# [To do]
Return each line of the entries that mentions the word "lattice".
(Provided material Opens)
tetragonal CaSr2BaSb2O (I4mm, No. 107) by ML-hybrid DFT (HSE06) => estimated minimum direct band gap with spin-orbit coupling 1.13 eV
C21H15BrO2Se (P-1) by ML-r²SCAN with spin–orbit coupling => VB spin-splitting coefficient α 0.0000 eV Å
orthorhombic Y8Ge2In (Pnma, No. 62) by ML-DFT (r2SCAN) => ε″(633 nm) 16.9
monoclinic Al5Yb7Ge8 (C2/m, No. 12) by ML-DFT (r2SCAN) => reflectance at the local minimum of the reflection spectrum 42.5 %
tetragonal AlZnBi2Mg (P4mm, No. 99) by ML-DFT (r2SCAN) => lightness (L*) 81.2
monoclinic ZnNi2MoP3 (P21/m, No. 11) by ML-r²SCAN+rVV10 => density of states at the Fermi level 0.338 per eV per atom
trigonal Na2SiTeO6 (P-31c, No. 163) by ML-r²SCAN shifted to the HSE06 gap => ideal solar cell efficiency for a 0.5 μm thick absorber with direct absorption only 0.0 %
Si14H10CdO6S2 (C2) by ML-r²SCAN+rVV10 => estimated direct gap Eg^dir 2.66 eV
triclinic H28C22S5N4 (P-1, No. 2) by ML-r²SCAN+rVV10 => energy offset between the first and second valence bands 0.065 eV
CdP2 (Pna21), Si on P's site by ML-r²SCAN, against HSE06's band edges => deepest defect level measured from the nearest band edge 0.67 eV
orthorhombic RuAlSi2 (Pbam, No. 55) by ML-DFT (r2SCAN) => ε2^inter(1 eV) 12.9
tetragonal Nb6HNi (P4122, No. 91) by ML-DFT (r2SCAN) => stiffness coefficient c12 138 GPa
orthorhombic MnLaO (Cmcm, No. 63) by ML-DFT (r2SCAN) => Poisson ratio 0.266
orthorhombic Ce2SrO4 (Cmcm, No. 63) by ML-DFT (r2SCAN) => unsigned degree of spin polarisation at EF 49.5 %
triclinic Cu3Cd5Np3O14 (P-1, No. 2) by ML-DFT (r2SCAN) => energetic preference for ferromagnetism over the lowest-lying alternative ordering -4 meV per magnetic atom
orthorhombic Nb2TaLi3I6 (P222, No. 16) by ML-r²SCAN+rVV10 => Young's modulus of elasticity 46.1 GPa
Learned estimates of DFT results for materials that may not exist

We ran ML-r2SCAN shifted to the HSE06 gap on InCa₃N₃ (P6₃/m) and found that its refractive index at 589 nm (E ⊥ c) is 2.89.
When BP(110) contacted by ZrZn is calculated with ML-r2SCAN with HSE06 band edges (remark: this method failed a lab check), the ΦBp is 0.74 eV.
- KRa3O2 (10-2) (No. 11): ML-r2SCAN WF 2.14 eV
- YCu6Al6 (No. 71): ML-r2SCAN free-carrier plasma frequency 5.13 eV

Compound & Method & Remark & Work of separation W_sep [J m-2] \\
\hline
Mg₂Tl₂S₅ in bilayer form & ML-r2SCAN+rVV10 & this method failed a lab check & 0.32 \\
bilayer Cu2Br(OH)3 & ML-r2SCAN+rVV10 & this method failed a lab check & 0.67 \\
Li₂TeO₃ in bilayer form & ML-r2SCAN+rVV10 & this method failed a lab check & 0.27 \\
bilayer Nb3SBi7 & ML-r2SCAN+rVV10 & this method failed a lab check & 0.40 \\
Zr₂SiSe₂ in bilayer form & ML-r2SCAN+rVV10 & this method failed a lab check & 0.36 \\
SbAsO₄ in bilayer form & ML-r2SCAN+rVV10 & this method failed a lab check & 0.44 \\
SH in bilayer form & ML-r2SCAN+rVV10 & this method failed a lab check & 0.28 \\
bilayer Ti2PSe2 & ML-r2SCAN+rVV10 & this method failed a lab check & 0.37 \\
NbTe₂Br₂ in bilayer form & ML-r2SCAN+rVV10 & this method failed a lab check & 0.24 \\
ScBrCl in bilayer form & ML-r2SCAN+rVV10 & this method failed a lab check & 0.19 \\
bilayer VPd2Te3 & ML-r2SCAN+rVV10 & this method failed a lab check & 0.43 \\
CrFeCl₅ in bilayer form & ML-r2SCAN+rVV10 & this method failed a lab check & 0.20 \\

A fitted model's guesses:

According to ML-r²SCAN, Ac₃Al₅SnO₁₄ (P321) has a static dielectric constant κ of 13.9. At the ML-r²SCAN level, melt-quenched amorphous Si₂₃.₃Al₁₀.₄Sr₂.₁O₆₄.₂ (remark: a learned potential made the glass) shows an estimated band gap including tail states of 4.63 eV.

## Zn$_2$(CN$_2$)S (space group P-4m2)
ML-HSE results
estimated band gap: 3.64 eV

## Y$_2$Ir$_2$TeO$_{10}$ (space group R-3m), (01-15) slab
ML-r²SCAN results
γ$_{surf}$: 1.22 J/m²

## Zn11Sn3Ge4Sb2Te10 (space group P3m1), (01-14) surface
ML-r²SCAN+rVV10 results
γ$_{surf}$: 0.57 J/m²

## In$_x$Ga$_{1-x}$As (x = 0.9375)/MgSe$_{1-x}$Te$_x$ (x = 0.375) heterostructure, pseudomorphic on GaAs(001)
ML-HSE06 + SOC results
remark: this method failed a lab check
CBM of MgSe$_{0.625}$Te$_{0.375}$ relative to In$_{0.9375}$Ga$_{0.0625}$As: 0.99 eV

## La$_3$In on indium arsenide (001)
ML-r²SCAN results
γ$_{int}$: -2.37 J/m²

## Ta3VMo (space group C2/m)
ML-HSE results
estimated band gap: 0.00 eV

## a-In$_{0.42}$Sn$_{0.42}$Zn$_{0.16}$O$_{1.63}$
ML-r²SCAN+rVV10 results
remark: a learned potential made the glass
per-atom formation energy: -1.74 eV atom⁻¹

## YBi3Te6 (space group P21/m)
ML-r²SCAN and r²SCAN+rVV10 results
static dielectric constant κ: 35.4

## lutetium on gallium antimonide (110)
ML-r²SCAN results
γ$_{int}$: -2.16 J/m²

## tantalum diboride (10-11) on top of hexagonal gallium nitride (10-10)
ML-r²SCAN+rVV10 results
remark: this method failed a lab check
W$_{sep}$: 2.01 J/m²

## amorphous Sn23Ta73Se4
ML-r²SCAN with HSE06's shift results
remark: a learned potential made the glass; this method failed a lab check
estimated optical gap E$_{opt}$ from Tauc extrapolation: 2.53 eV

## magnesium tantalate (100) on top of tin disulfide (0001)
ML-r²SCAN+rVV10 results
remark: this method failed a lab check
W$_{sep}$: 0.21 J/m²

## Ba$_5$Li$_2$Mg$_6$Ga$_2$As$_{10}$ (space group P1), native As interstitial (As$_\text{i}$), under the most favorable growth conditions for the defect
ML-r²SCAN+rVV10 with HSE06 band edges results
remark: further charges may be stable
midgap formation energy: 1.62 eV

## Ag2GaAlTe4 (space group I-4), V on Ga's site, in the growth that favours it most
ML-r²SCAN+rVV10 with HSE06 band edges results
remark: further charges may be stable
midgap formation energy: 0.75 eV

## Sr2Ta2O7 (space group Ima2)
ML-r²SCAN results
bulk elastic modulus: 143 GPa

## Ccce AuSn4(110) on F-43m CuI(110)
ML-r²SCAN+rVV10 with HSE06 band edges results
remark: this method failed a lab check
Schottky barrier height for electrons: 1.85 eV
Properties predicted by machine learning for materials that may not exist (not calculations).

[ML-DFT (r2SCAN)] triclinic Al₆SiRh₂O₁₄ (#2): estimated minimum direct energy gap = 2.2 eV
[ML-r²SCAN+rVV10] Al12C5S8 (I-4): estimated minimum direct energy gap = 1.9 eV
[ML-hybrid DFT (HSE06)] orthorhombic MgBeF₄ (#62): estimated minimum direct energy gap = 9.5 eV
[ML-DFT (r2SCAN)] monoclinic TlRb₂KSb₂O₅ (#8): estimated minimum direct energy gap = 2.7 eV
[ML-hybrid DFT (HSE06)] BaLaAlHfO6 (Pc): estimated minimum direct energy gap = 5.9 eV
[ML-r²SCAN+U] AgMn(PO4)La (P-1): estimated minimum direct energy gap = 2.5 eV
[ML-r²SCAN+rVV10] rhombohedral Ca₈P₅Cl (#167): estimated minimum direct energy gap = 1.9 eV
[ML-r²SCAN+U] tetragonal GeV₃O₉ (#90): estimated minimum direct energy gap = 1.1 eV
[ML-hybrid DFT (HSE06)] CsFePF6 (C2): estimated minimum direct energy gap = 4.3 eV
[ML-r²SCAN+U+rVV10] monoclinic ordered CeI₀.₅Cl₂.₅ (#6): estimated minimum direct energy gap = 1.9 eV
[ML-hybrid DFT (HSE06)] orthorhombic TbNi(SO₄)(OH)₃ (#62) (remark: 4f levels left out): estimated minimum direct energy gap = 5.6 eV
[ML-hybrid DFT (HSE06)] TiV2As2HO11 (P21): estimated minimum direct energy gap = 2.9 eV
[ML-hybrid DFT (HSE06)] monoclinic Ba₃Cu₆Si₄WO₂₀ (#12): estimated minimum direct energy gap = 3.9 eV
[ML-HSE06+D3] trigonal Bi₄In₂S₉ (#165): estimated minimum direct energy gap = 1.5 eV
[ML-hybrid DFT (HSE06)] triclinic Sr₃Ca₃As₂P₂ (#2): estimated minimum direct energy gap = 1.9 eV
[ML-DFT (r2SCAN)] orthorhombic NaSbClF₃ (#61): estimated minimum direct energy gap = 5.0 eV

Output of a DFT surrogate for real and hypothetical materials:

[ML-r2SCAN shifted to the HSE06 gap] LaMnUO6 (P312): refractive index at 589 nm (across c) = 2.28
[ML-r²SCAN] Pb3CuTi4O14 (R-3m): size of the spin polarisation at Fermi level = 44.6 %
[ML-r²SCAN] Sc6Zn2PtO (P-3): interband ε2 (0.75 eV) = 41.9
[ML-r²SCAN] La3CuGe3 (Imm2): size of the spin polarisation at Fermi level = 10.2 %
[ML-r²SCAN] CsRu4Al2As2 (P4/nmm): states at Fermi level with spin-orbit coupling = 0.502 per eV per atom
[ML-r²SCAN] La4NS3 (Cmmm): highest phonon frequency = 370 cm-1
[ML-r²SCAN] YIn4As5 (P3m1): net moment = 0.000 μB/atom
[ML-r2SCAN+U+rVV10] CuCa9O10 (C2/m): largest atomic moment = 0.73 μB
[ML-r2SCAN with HSE06 band edges] CaGa2O4 (Pna21), nitrogen-for-oxygen substitution, in the growth that favours it most (remark: further charges may be stable): formation energy with Fermi level at valence band top (charge -1) = 5.12 eV
[ML-r2SCAN+rVV10] La(111)/C-ended WC(0001): spacing = 1.66 Å
[ML-r2SCAN+rVV10] BPH4 (Pmmn), at 300 K: median speed (heat carriers) = 2.84 km/s
[ML-r²SCAN] YSc2Al (P-421c): states at the Fermi level = 0.87 per eV per atom
[ML-HSE] Y15Cr8Sn7TeO48 (P-1): estimated least direct gap = 3.46 eV
[ML-r²SCAN] TmZnAl (P63/mmc): reflectance (550 nm) = 44.4 %
[ML-r2SCAN+U] Sr4MgV3O12 (I4/mmm): hole mass (in the ab plane) = 4.0 m_e
[ML-HSE] MgInGaSe4 (I-4): reflectance below the gap = 0.167
[ML-r2SCAN with HSE06 band edges] BiIrS (P213), H on S's site, in the growth that favours it most (remark: further charges may be stable): formation energy with Fermi level at valence band top (charge 0) = 2.57 eV
[ML-r²SCAN] Ni4Sb5Zn (P4/mmm): interband ε2 (0.5 eV) = 82
[ML-r²SCAN] MgZnScAlS5 (P3m1): largest harvesting figure = 0.50 GPa
[ML-r2SCAN+U+rVV10] FrMnInBr4F2 (P-1): elastic constant (C33) = 36 GPa
[ML-r²SCAN] RuMoSn4 (F-43m): Debye temperature = 282 K
[ML-r2SCAN+rVV10 shifted to the HSE06 gap] Cs6HBr2I3 (C2/m): onset of direct absorption at 10 per μm = 4.84 eV
[ML-r²SCAN] LaRh3 (Pm-3m): states at the Fermi level = 0.84 per eV per atom
[ML-HSE] Ag2TeSeS2 (Cc), (010) surface, from the bulk band edges: electron affinity = 4.24 eV
[ML-r2SCAN+rVV10] Rb2Y4Sn2S11 (P4/ncc): estimated least direct gap = 1.98 eV
[ML-r²SCAN] CaNiGe2 (Pmmn): elastic constant (C12) = 45 GPa
[ML-r²SCAN] V2Te4O13 (P-1): estimated least direct gap slope with log volume = 1.73 eV
[ML-r2SCAN with spin–orbit coupling] KBaYWO6 (P4/nmm): valence spin splitting coefficient α = 0.0000 eV Å
[ML-r²SCAN] Ba2Sr2CrNi4Ag (C2/m): resistivity times mean free path along worst axis = 69 ×10⁻¹⁶ Ω m²
[ML-r2SCAN+rVV10] C6H16N2O6 (P21): gap slope with pressure = -15 meV/GPa
[ML-r²SCAN] Rb3Ga2AlSe6 (I-4): longitudinal sound speed = 3.02 km/s
[ML-r2SCAN+rVV10 shifted to the HSE06 gap] Rb2SeI2Br4 (I4/m): refractive index at long wavelengths = 2.48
formula & space group & case & theory & remark & mid-gap defect formation energy in the most favourable chemical-potential limit [eV] \\
\hline
CdZnTe2 & P-4m2 & Ge on Te's site & an ML model of the study of a defect (r²SCAN+rVV10, against HSE06's band edges, with one trapped carrier's self-interaction removed) & further charges may be stable & 1.8 \\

ML estimates for possibly hypothetical materials (not simulated directly):

Compound  Symmetry  System  Method  Remark  Result
GaSb/In0.0625Ga0.9375As0.125Sb0.875 heterostructure grown on Al0.5Ga0.5Sb(001)  -  -  ML-HSE06 + spin-orbit coupling  this method failed a lab check  electron barrier from the first layer into the second -0.20 eV
Ca11Pt4In9  Cmmm  neutral Ca vacancy, Ca-rich  ML-r²SCAN  -  formation energy 1.81 eV
Fe7Os (321) surface  Im-3m  -  ML-RPBE  -  adsorption energy of H by RPBE -0.59 eV
ordered Hg0.25Zn0.75Te  P-4m2  -  ML-G0W0 with spin-orbit coupling  -  estimated band gap 1.44 eV
Ba2LuFeO6 (111) surface  Fm-3m  -  ML-r2SCAN+U  -  surface energy 1.45 J/m2
Sr2Pd4ZnZr3  P-4m2  -  ML-r²SCAN  -  formation energy -0.53 eV/atom
ZnRhF5·2H2O  Imma  -  ML-r2SCAN+U  without LO-TO splitting  highest zone-center phonon 3681 cm-1
RbCr(SO4)2  P-3  -  ML-r2SCAN+U and HSE06  -  static dielectric constant 5.83
Pt(111)–single-layer ZrS3 interface  -  -  ML-r2SCAN+rVV10  -  unrelaxed work of separation 1.41 J/m²
SrPb2TeSe2  P-3m1  at a temperature of 300 K  ML-r2SCAN+rVV10  -  isotopically pure lattice thermal conductivity 1.16 W/(m K)
Ca2RhB  Cmmm  -  ML-r2SCAN+rVV10  -  estimated band gap 0.00 eV
Ba2VO4  P21/c  -  ML-r2SCAN+U  -  electron effective mass 7.0 m_e
germanium disulfide  P42/nmc  Br substitutional on S (Br_S)  ML-r2SCAN+rVV10 with HSE06 band edges  further charges may be stable  transition level above valence band (0/-1) 1.56 eV
film of P212121 BaGeO3(001) on R-3c Al2O3(0001)  -  -  ML-r2SCAN+rVV10 with HSE06 band edges  -  valence offset (film less substrate) -0.02 eV
Pt3Sn(111) on PbWO4(101) (scheelite structure)  -  -  ML-r2SCAN+rVV10 with HSE06 band edges  -  electron barrier 2.40 eV
Sr2CaPb3O9  C2/m  -  ML-DD-r2SCANH with spin-orbit coupling  -  estimated band gap 2.12 eV
amorphous Co0.44Fe0.23B0.33  -  -  ML-r²SCAN  a learned potential made the glass  density 7.67 g/cm³
Rh(100)–single-layer HfS2 interface  -  -  ML-r2SCAN+rVV10 with HSE06 band edges  this method failed a lab check  electron barrier 0.60 eV
amorphous Y55Nb45 oxide  -  -  ML-r2SCAN+rVV10  a learned potential made the glass  density 5.11 g/cm³
ZnLaO(PO4)  P-1  (01-1) surface, from the bulk band edges  ML-r²SCAN  -  ionization potential 7.04 eV
NiAl3SiN5  P42mc  temperature: 300  ML-r²SCAN  -  mean lattice thermal conductivity with one isotope of each element at 300 K by the Boltzmann equation in r2SCAN 58 W/(m K)
amorphous Al0.43Hf0.38Ca0.19O1.595  -  -  ML-r2SCAN+rVV10  a learned potential made the glass  Young's modulus 126 GPa
ScSiTe  P4/nmm  -  ML-optB86b-vdW  -  estimated band gap 0.00 eV
GaAs1−xSbx (x = 0.6875)/ZnxMg1−xSe (x = 0.9375) heterostructure grown on InP(001)  -  -  ML-HSE06 + spin-orbit coupling  this method failed a lab check  hole barrier from the first layer into the second 1.41 eV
At the ML-DFT-r2SCAN level, BaCo/amorphous SiO2 (remark: a learned potential made the glass; this method failed a lab check) shows an effective work function of 2.79 eV. At the ML-DFT-r2SCAN level, Rh3La on amorphous Al2O3 (remark: a learned potential made the glass; this method failed a lab check) shows an effective work function of 3.80 eV.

formula, space group, functional, estimated band gap [eV]
CsRb2VTe4, Pnma, ML-HSE, 1.51
NbCrIn₂F₉, "Pnna, no. 52", ML-HSE, 2.52
Gd₁₂TaSb₃O₂₈, "C2/m, no. 12", ML-HSE, 4.80
PtAs₇Te₁₆, "I-4, no. 82", ML-HSE, 0.00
Predictions of a model fitted to DFT for materials that may not exist:

ML-r2SCAN gives Ti2CuN (P63/mmc) a bulk modulus of 171 GPa.

ML-r2SCAN predicts that La8HfGe3Pt3Pb (P21/m) has a bulk modulus of 62 GPa.

ML-r2SCAN gives Li6Fe3Co6Rh3N5 (R3m) a bulk modulus of 144 GPa.

ML-r2SCAN predicts that Y4RuZn (C2/c) has a bulk modulus of 55 GPa.

ML-r2SCAN gives Ac2PS (R-3m) a bulk modulus of 73 GPa.

ML-r2SCAN gives Ca2La10In4Bi3Pb (P1) a bulk modulus of 44.2 GPa.

ML-r2SCAN predicts that YTa2Co9 (R-3m) has a bulk modulus of 180 GPa.

ML-PBEsol predicts that TaAgAu2 (P4/mmm) has a bulk modulus of 173 GPa.

ML-r2SCAN predicts that TaNiZn4Ga2 (P4/mmm) has a bulk modulus of 136 GPa.

ML-r2SCAN gives LuGaO2F2 (C2/c) a bulk modulus of 153 GPa.

ML-r2SCAN gives Tm2ZnS4 (Pnma) a bulk modulus of 74 GPa.

ML-r2SCAN predicts that ZrIrGe2 (Cmcm) has a bulk modulus of 159 GPa.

Task: estimate the ML-r²SCAN+rVV10 result for amorphous Sb59Ge9Te21S11 (remark: a learned potential made the glass).
Answer: formation energy 0.04 eV per atom

Task: estimate the ML-r²SCAN+rVV10 result for a-(Al2O3)0.605(Ga2O3)0.149(CaO)0.123(SiO2)0.123 (remark: a learned potential made the glass).
Answer: formation energy -3.00 eV per atom

Q: What does ML-r²SCAN+rVV10 give for a-(ZnO)0.82(SiO2)0.18 (remark: a learned potential made the glass)?
A: The formation energy is -1.90 eV per atom.

Task: estimate the ML-r²SCAN result for Ca86Ta14 metallic glass (at.%) (remark: a learned potential made the glass).
Answer: formation energy 0.19 eV per atom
compound  symmetry  method  electron-phonon resistivity at 300 K [μΩ·cm]
Pt3Ti4N  Pm-3m  ML-DFT-r2SCAN  65
Pt4RhNb  I-43d  ML-DFT-r2SCAN  35.4
Sn3PdCa  I4mm  ML-DFT-r2SCAN  28.4
Ga3Al15Nb2Zr4La15  P31m  ML-DFT-r2SCAN  205
Rh2MgGe2  I4/mmm  ML-DFT-r2SCAN  19.9
AgPdRu  Cmcm  ML-DFT-r2SCAN  12.3
Mn8Nb3Si  P3m1  ML-DFT-r2SCAN  164
scandium monoboride  P-6m2  ML-DFT-r2SCAN  23.8
Mn3Ga3PRu2  Imm2  ML-DFT-r2SCAN  77
Cd2Ti2C3  P6_3/mmc  ML-DFT-r2SCAN  23.2
Y3S4  I-43d  ML-PBEsol + SOC  226
Sn3V4Ta3C5  R3m  ML-DFT-r2SCAN  34.5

A fitted model's guesses for real and hypothetical materials (not calculations):

Formula	Space group	Method	Enthalpy of formation [eV per atom]
Y16In3Cu21	R3m	ML-r2SCAN	-0.25
Sr6Zn4Bi5Au8	Cmmm	ML-r2SCAN+rVV10	-0.64
orthorhombic AuAlSe<sub>2</sub>	No. 26	ML-r2SCAN	-0.62
monoclinic Li<sub>2</sub>ZnSe<sub>5</sub>	No. 15	ML-r2SCAN+U	-0.69
CaLaPtAg	Amm2	ML-r2SCAN	-0.74
tetragonal Te<sub>4</sub>Ge<sub>2</sub>Bi	No. 122	ML-r2SCAN+rVV10	-0.03
orthorhombic K<sub>5</sub>CdI<sub>4</sub>Cl<sub>3</sub>	No. 71	ML-r2SCAN+rVV10	-1.73
NaLa7Al4Si4Zn2Te2	R-3m	ML-r2SCAN+rVV10	-0.87
Bi2In4O9	P-3c1	ML-r2SCANh	-1.57
trirutile-type NiSb<sub>2</sub>O<sub>6</sub>	-	ML-r2SCAN+U+rVV10	-1.63
rhombohedral LaYSe<sub>2</sub>F<sub>2</sub>	No. 166	ML-r2SCAN+rVV10	-3.29
Zn2Nb2Te5	Cm	ML-r2SCAN+rVV10	-0.44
(Provided material Closes)
# [Response]
SrPb2TeSe2  P-3m1  at a temperature of 300 K  ML-r2SCAN+rVV10  -  isotopically pure lattice thermal conductivity 1.16 W/(m K)
NiAl3SiN5  P42mc  temperature: 300  ML-r²SCAN  -  mean lattice thermal conductivity with one isotope of each element at 300 K by the Boltzmann equation in r2SCAN 58 W/(m K)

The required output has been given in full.